In the records below, find the line with "enthalpy -0.1 eV" and the line with "-0.6 eV per atom"; return exactly those lines and every line between them.

[Data for analysis — start]

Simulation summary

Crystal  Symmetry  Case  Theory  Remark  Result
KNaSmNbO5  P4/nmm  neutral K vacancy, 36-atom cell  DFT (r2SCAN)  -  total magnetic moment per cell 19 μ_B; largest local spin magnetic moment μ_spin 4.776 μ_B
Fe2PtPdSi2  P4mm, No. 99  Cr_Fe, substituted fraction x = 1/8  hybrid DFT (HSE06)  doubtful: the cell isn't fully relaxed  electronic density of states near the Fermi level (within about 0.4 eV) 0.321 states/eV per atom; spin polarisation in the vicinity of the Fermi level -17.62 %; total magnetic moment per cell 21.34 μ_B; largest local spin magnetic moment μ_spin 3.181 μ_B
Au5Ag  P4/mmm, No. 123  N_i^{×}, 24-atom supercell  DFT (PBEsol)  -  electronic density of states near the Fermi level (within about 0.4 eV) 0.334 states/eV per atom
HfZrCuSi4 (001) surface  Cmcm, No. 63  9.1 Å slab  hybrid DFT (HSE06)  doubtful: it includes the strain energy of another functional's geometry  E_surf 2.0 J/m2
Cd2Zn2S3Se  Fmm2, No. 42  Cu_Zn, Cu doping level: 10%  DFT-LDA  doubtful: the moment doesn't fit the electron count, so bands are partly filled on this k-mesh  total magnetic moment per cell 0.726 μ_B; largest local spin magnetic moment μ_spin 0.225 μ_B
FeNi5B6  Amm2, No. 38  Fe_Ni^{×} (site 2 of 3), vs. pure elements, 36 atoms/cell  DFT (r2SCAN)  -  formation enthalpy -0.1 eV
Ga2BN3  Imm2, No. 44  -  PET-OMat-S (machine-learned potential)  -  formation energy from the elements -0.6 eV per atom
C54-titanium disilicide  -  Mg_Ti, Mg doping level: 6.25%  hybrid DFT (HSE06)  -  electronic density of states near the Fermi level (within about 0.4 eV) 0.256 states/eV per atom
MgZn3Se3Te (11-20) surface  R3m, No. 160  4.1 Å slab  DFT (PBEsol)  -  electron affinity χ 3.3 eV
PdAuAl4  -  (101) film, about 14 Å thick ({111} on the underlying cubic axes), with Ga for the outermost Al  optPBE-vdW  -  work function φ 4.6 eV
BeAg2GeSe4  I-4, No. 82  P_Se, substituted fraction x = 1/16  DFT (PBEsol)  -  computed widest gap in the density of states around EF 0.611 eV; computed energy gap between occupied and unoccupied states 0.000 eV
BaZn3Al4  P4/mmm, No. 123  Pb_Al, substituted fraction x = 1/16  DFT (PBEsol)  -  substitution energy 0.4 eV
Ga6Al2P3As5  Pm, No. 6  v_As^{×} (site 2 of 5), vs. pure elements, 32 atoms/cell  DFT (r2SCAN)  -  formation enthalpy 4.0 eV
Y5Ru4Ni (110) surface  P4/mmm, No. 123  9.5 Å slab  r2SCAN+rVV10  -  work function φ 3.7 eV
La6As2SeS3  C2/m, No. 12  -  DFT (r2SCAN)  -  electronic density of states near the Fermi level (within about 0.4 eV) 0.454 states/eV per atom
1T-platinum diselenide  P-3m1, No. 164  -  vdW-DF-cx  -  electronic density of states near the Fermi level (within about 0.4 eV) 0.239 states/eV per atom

[Data for analysis — finish]

Exercise answer:
FeNi5B6  Amm2, No. 38  Fe_Ni^{×} (site 2 of 3), vs. pure elements, 36 atoms/cell  DFT (r2SCAN)  -  formation enthalpy -0.1 eV
Ga2BN3  Imm2, No. 44  -  PET-OMat-S (machine-learned potential)  -  formation energy from the elements -0.6 eV per atom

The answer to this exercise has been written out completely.